The problem -> All records are to be retyped faithfully and completely.
=== Begin Enclosure ===
Computed values

HCO on a tetragonal MoSi$_{2}$(110) surface terminated by both Mo and Si atoms
functional: rev-vdW-DF2
net charge of the adsorbed species by Bader analysis: -1.62 e
Δφ on adsorption at 1.25 nm² per adsorbate: -0.05 eV
highest harmonic wavenumber of the adsorbate: 3024 1/cm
=== End Enclosure ===
Solution for this task ->
Computed values

HCO on a tetragonal MoSi$_{2}$(110) surface terminated by both Mo and Si atoms
functional: rev-vdW-DF2
net charge of the adsorbed species by Bader analysis: -1.62 e
Δφ on adsorption at 1.25 nm² per adsorbate: -0.05 eV
highest harmonic wavenumber of the adsorbate: 3024 1/cm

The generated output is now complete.